Directions
Your task is to copy the stretch of lines in the records below that begins with the line containing "wurtzite Al0.67Sc0.33N with" and ends with the line containing "bare Si(100), with", exactly as written, with nothing added.

Working data
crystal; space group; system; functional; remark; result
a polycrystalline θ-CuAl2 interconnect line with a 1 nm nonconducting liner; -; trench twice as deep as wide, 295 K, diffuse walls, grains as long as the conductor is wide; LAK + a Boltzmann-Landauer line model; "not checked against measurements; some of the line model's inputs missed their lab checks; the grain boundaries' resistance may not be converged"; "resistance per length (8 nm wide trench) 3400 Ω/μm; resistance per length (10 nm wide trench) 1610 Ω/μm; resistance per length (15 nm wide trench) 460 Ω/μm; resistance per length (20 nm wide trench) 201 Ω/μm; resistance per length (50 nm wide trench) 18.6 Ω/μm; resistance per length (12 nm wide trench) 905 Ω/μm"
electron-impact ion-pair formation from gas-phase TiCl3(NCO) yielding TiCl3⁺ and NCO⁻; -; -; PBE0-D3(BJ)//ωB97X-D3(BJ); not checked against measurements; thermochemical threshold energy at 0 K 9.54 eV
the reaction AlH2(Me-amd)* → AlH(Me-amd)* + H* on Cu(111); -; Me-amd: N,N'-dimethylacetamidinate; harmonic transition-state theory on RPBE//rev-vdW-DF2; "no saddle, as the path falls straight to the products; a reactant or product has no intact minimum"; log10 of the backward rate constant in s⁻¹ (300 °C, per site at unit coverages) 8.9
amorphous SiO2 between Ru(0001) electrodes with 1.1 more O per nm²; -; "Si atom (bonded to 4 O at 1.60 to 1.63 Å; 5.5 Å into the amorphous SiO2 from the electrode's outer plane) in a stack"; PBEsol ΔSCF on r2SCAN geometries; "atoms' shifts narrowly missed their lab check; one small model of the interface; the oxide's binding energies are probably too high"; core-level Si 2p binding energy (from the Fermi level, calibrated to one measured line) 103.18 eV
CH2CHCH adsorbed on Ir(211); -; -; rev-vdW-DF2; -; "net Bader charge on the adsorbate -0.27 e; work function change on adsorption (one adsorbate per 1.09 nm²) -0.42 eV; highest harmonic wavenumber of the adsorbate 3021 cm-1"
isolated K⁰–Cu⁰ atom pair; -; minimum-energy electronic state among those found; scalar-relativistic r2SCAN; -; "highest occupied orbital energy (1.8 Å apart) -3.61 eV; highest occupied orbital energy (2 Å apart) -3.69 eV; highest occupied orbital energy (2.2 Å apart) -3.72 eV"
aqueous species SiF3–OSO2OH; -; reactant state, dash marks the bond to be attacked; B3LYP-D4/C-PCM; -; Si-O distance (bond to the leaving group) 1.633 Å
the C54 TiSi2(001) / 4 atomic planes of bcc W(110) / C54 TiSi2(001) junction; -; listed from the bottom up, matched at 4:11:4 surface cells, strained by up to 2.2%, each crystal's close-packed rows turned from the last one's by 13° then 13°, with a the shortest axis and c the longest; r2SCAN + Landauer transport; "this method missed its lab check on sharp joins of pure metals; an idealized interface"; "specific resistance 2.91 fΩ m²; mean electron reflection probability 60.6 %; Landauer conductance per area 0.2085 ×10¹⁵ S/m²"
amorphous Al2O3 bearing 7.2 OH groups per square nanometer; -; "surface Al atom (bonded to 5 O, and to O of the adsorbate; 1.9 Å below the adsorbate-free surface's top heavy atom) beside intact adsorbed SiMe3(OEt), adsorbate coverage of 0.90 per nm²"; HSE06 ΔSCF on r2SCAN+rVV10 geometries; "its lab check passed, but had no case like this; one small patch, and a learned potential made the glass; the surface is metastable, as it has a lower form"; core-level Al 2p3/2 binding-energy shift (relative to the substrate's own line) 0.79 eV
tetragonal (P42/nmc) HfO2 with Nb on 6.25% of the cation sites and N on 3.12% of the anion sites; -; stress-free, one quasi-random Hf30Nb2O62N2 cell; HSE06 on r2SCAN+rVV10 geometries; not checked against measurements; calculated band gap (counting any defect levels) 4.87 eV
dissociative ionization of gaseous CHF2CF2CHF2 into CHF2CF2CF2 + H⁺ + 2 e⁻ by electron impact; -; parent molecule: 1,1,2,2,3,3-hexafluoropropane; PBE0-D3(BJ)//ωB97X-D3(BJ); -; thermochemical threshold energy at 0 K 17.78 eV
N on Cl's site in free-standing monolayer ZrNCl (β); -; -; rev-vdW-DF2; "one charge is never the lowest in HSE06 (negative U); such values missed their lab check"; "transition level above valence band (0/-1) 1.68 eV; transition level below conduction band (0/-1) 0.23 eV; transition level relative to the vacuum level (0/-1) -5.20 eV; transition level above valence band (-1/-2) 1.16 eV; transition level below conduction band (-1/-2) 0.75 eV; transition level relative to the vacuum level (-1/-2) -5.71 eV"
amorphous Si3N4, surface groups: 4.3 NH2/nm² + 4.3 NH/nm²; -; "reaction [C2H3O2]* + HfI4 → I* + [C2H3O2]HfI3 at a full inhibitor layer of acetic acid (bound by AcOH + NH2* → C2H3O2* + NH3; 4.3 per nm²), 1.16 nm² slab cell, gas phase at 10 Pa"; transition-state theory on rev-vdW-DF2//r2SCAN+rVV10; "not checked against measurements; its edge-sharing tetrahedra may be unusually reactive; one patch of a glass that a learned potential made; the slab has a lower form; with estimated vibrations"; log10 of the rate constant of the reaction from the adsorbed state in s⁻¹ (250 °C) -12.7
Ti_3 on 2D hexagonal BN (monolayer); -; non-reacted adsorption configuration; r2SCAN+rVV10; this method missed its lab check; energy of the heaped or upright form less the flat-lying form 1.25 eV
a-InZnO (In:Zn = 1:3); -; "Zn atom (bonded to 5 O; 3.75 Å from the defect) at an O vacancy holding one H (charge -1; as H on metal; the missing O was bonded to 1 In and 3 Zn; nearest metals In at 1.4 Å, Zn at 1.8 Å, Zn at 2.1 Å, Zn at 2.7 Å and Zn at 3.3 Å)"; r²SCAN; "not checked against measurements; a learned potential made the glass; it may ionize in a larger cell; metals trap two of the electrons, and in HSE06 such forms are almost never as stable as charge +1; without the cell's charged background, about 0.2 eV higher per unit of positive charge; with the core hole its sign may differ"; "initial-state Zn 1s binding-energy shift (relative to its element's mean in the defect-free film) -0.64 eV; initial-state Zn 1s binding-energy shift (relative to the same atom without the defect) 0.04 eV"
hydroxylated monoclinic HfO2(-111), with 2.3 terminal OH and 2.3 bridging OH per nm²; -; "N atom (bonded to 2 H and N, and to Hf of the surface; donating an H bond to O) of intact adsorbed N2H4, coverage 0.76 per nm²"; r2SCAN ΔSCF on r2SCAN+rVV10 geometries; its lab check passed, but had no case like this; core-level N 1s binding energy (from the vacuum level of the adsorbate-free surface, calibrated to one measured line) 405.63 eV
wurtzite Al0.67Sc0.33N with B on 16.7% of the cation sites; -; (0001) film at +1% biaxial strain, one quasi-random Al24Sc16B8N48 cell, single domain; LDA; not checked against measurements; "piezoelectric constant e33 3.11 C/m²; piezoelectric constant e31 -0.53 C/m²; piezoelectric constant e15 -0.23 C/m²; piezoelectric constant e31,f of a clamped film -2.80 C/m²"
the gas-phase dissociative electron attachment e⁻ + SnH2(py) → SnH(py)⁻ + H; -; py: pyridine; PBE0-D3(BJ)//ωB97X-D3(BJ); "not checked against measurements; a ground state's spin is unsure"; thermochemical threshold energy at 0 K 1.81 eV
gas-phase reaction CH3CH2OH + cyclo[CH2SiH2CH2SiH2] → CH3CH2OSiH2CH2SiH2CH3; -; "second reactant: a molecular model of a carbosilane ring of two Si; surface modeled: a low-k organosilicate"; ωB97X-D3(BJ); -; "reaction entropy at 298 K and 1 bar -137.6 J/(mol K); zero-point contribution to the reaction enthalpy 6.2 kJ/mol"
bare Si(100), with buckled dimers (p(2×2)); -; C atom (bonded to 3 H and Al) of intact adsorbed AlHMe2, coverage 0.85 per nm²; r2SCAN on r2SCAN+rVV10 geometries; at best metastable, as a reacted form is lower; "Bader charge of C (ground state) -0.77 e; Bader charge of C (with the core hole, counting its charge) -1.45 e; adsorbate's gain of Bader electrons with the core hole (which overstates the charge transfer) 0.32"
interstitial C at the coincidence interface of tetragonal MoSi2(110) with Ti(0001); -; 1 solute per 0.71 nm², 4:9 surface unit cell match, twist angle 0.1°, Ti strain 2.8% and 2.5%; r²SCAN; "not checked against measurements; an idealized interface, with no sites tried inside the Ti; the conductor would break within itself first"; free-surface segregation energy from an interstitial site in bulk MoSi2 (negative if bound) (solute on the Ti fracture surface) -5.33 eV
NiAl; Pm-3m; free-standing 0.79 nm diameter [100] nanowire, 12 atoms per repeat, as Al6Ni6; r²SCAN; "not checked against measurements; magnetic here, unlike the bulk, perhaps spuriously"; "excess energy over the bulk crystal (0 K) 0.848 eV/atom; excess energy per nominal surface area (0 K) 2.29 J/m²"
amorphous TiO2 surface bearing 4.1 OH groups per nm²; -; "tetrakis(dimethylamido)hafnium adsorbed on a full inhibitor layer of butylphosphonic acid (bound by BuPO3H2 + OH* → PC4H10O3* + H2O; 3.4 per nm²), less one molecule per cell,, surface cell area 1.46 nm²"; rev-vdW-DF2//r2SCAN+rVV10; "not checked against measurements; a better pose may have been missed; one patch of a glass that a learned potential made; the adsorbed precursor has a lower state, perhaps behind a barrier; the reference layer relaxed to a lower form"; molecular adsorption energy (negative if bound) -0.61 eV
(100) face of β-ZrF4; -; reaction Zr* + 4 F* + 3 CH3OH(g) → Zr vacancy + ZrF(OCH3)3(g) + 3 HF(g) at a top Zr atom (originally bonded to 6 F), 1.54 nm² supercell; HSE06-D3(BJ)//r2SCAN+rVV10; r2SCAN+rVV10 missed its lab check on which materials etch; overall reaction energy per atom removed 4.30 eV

Output
wurtzite Al0.67Sc0.33N with B on 16.7% of the cation sites; -; (0001) film at +1% biaxial strain, one quasi-random Al24Sc16B8N48 cell, single domain; LDA; not checked against measurements; "piezoelectric constant e33 3.11 C/m²; piezoelectric constant e31 -0.53 C/m²; piezoelectric constant e15 -0.23 C/m²; piezoelectric constant e31,f of a clamped film -2.80 C/m²"
the gas-phase dissociative electron attachment e⁻ + SnH2(py) → SnH(py)⁻ + H; -; py: pyridine; PBE0-D3(BJ)//ωB97X-D3(BJ); "not checked against measurements; a ground state's spin is unsure"; thermochemical threshold energy at 0 K 1.81 eV
gas-phase reaction CH3CH2OH + cyclo[CH2SiH2CH2SiH2] → CH3CH2OSiH2CH2SiH2CH3; -; "second reactant: a molecular model of a carbosilane ring of two Si; surface modeled: a low-k organosilicate"; ωB97X-D3(BJ); -; "reaction entropy at 298 K and 1 bar -137.6 J/(mol K); zero-point contribution to the reaction enthalpy 6.2 kJ/mol"
bare Si(100), with buckled dimers (p(2×2)); -; C atom (bonded to 3 H and Al) of intact adsorbed AlHMe2, coverage 0.85 per nm²; r2SCAN on r2SCAN+rVV10 geometries; at best metastable, as a reacted form is lower; "Bader charge of C (ground state) -0.77 e; Bader charge of C (with the core hole, counting its charge) -1.45 e; adsorbate's gain of Bader electrons with the core hole (which overstates the charge transfer) 0.32"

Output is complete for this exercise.